> _Requirement_
Please find every line of the listing below where "cell" occurs and copy it.

——

Relaxed structures from a DFT study of Sr on C's site in SiC (P63mc)

They can include metastable forms and reference structures, such as a clean host or a free molecule. Learned potentials proposed many of the starting structures, and made any amorphous part.

A periodic cell (C47Si48Sr, charge +5, atomic moments summing to 0.4 μB), relaxed in r2SCAN:
96
Lattice="0 0 10.0772 9.2335 5.3309 0 0 10.6619 0" pbc="T T T"
Si 3.078 5.345 0.004
Si 1.544 7.978 0.005
Si 4.592 7.991 0.005
Si 6.142 10.675 0.004
Si 4.629 13.32 0.004
Si 7.677 13.309 0.005
Si 9.227 7.104 1.774
C 1.547 2.671 1.869
C 4.612 2.665 1.887
C 3.075 5.327 1.887
C 6.151 5.328 1.889
C 1.531 7.989 1.887
C 4.608 7.995 1.887
C 7.673 8.001 1.872
C 3.068 10.66 1.89
C 6.145 10.659 1.887
C 9.227 10.655 1.89
C 7.689 13.32 1.888
C 9.227 15.972 1.872
Si 4.61 4.439 2.504
Si 1.536 4.462 2.489
Si 3.07 7.104 2.496
Si 6.126 7.095 2.489
Si 1.55 9.753 2.49
Si 4.608 9.77 2.505
Si 7.683 9.794 2.49
Si 3.093 12.427 2.489
Si 6.148 12.435 2.496
Si 9.226 12.433 2.505
Si 7.668 15.085 2.489
C 4.626 4.448 4.404
C 7.671 4.435 4.398
C 1.531 4.454 4.398
C 3.071 7.104 4.391
C 6.137 7.09 4.397
C 1.551 9.761 4.396
C 4.593 9.78 4.404
C 7.691 9.791 4.396
C 3.084 12.426 4.397
C 6.148 12.435 4.391
C 9.227 12.415 4.404
Sr 9.197 7.087 4.463
Si 3.128 5.378 5.045
Si 1.551 7.922 5.045
Si 4.54 8.015 5.047
Si 6.097 10.71 5.045
Si 4.682 13.347 5.045
Si 7.672 13.251 5.047
Si 6.144 5.324 5.066
Si 3.076 10.654 5.065
Si 9.226 10.664 5.065
Si 2.182 3.037 5.304
Si 7.02 8.38 5.309
Si 9.228 15.217 5.31
C 1.529 2.66 6.946
C 3.077 5.338 6.926
C 6.143 5.323 6.929
C 9.225 5.33 6.947
C 1.54 7.981 6.926
C 4.594 7.991 6.929
C 7.69 7.989 6.947
C 3.075 10.656 6.929
C 6.142 10.671 6.927
C 9.227 10.663 6.929
C 4.622 13.322 6.926
C 7.679 13.311 6.929
Si 3.136 3.587 7.605
Si 1.537 6.209 7.575
Si 4.614 6.223 7.575
Si 7.659 6.198 7.555
Si 3.064 8.881 7.575
Si 6.088 8.916 7.604
Si 9.227 8.914 7.555
Si 1.561 11.53 7.555
Si 7.684 11.539 7.575
Si 4.606 11.553 7.575
Si 9.226 14.14 7.604
Si 6.158 14.211 7.574
C 1.535 0.885 9.438
C 7.686 6.214 9.438
C 9.229 8.883 9.438
C 3.102 3.568 9.462
C 1.536 6.21 9.456
C 4.614 6.222 9.457
C 3.066 8.883 9.457
C 6.122 8.899 9.462
C 7.687 11.541 9.457
C 4.607 11.552 9.456
C 6.157 14.212 9.457
C 9.229 14.179 9.462
Si 1.57 2.683 9.986
Si 7.652 8.013 9.985
Si 9.226 15.947 9.986
Si 6.14 5.322 10.073
Si 3.08 10.653 10.074
Si 9.227 10.669 10.074

A periodic cell (C47Si48Sr, charge +1, atomic moments summing to 0.6 μB), relaxed in r2SCAN:
96
Lattice="0 0 10.0772 9.2335 5.3309 0 0 10.6619 0" pbc="T T T"
Si 1.514 2.688 0.004
Si 4.602 2.683 0.017
Si 3.068 5.336 0.022
Si 6.131 5.338 0.014
Si 4.629 7.997 0.003
Si 7.684 8.029 0.013
Si 6.155 10.681 0.023
Si 9.22 10.68 0.017
Si 7.67 13.352 0.005
Sr 0.597 10.34 1.327
C 1.534 7.962 1.848
C 1.503 2.664 1.899
C 4.596 2.682 1.895
C 3.049 5.337 1.894
C 6.072 5.357 1.894
C 4.651 7.983 1.854
Relaxed structures from a DFT study of Cr on Rh's site at the 1/2⟨110⟩ 60° dislocation in Rh (Fm-3m)

They can include metastable forms and reference structures, such as a clean host or a free molecule. Learned potentials proposed many of the starting structures, and made any amorphous part.

The defect in the dipole's cell (CrRh629, net moment 0.2 μB), relaxed in PBEsol with the first 429 atoms held:
630
Lattice="40.6923 0 -0.6684 1.2043 26.2167 0.6924 0 0 8.0214" pbc="T T T"
Rh 19.523 1.009 -0.283
Rh 21.156 3.115 -0.21
Rh 19.806 7.525 -0.113
Rh 23.121 18.385 0.141
Rh 27.5 18.365 0.097
Rh 2.021 7.829 0.24
Rh 25.531 20.588 0.215
Rh 30.449 20.615 0.274
Rh 27.092 22.721 0.34
Rh 22.22 22.829 0.285
Rh 23.88 24.935 0.37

——

> _Response for this exercise_
A periodic cell (C47Si48Sr, charge +5, atomic moments summing to 0.4 μB), relaxed in r2SCAN:
A periodic cell (C47Si48Sr, charge +1, atomic moments summing to 0.6 μB), relaxed in r2SCAN:
The defect in the dipole's cell (CrRh629, net moment 0.2 μB), relaxed in PBEsol with the first 429 atoms held:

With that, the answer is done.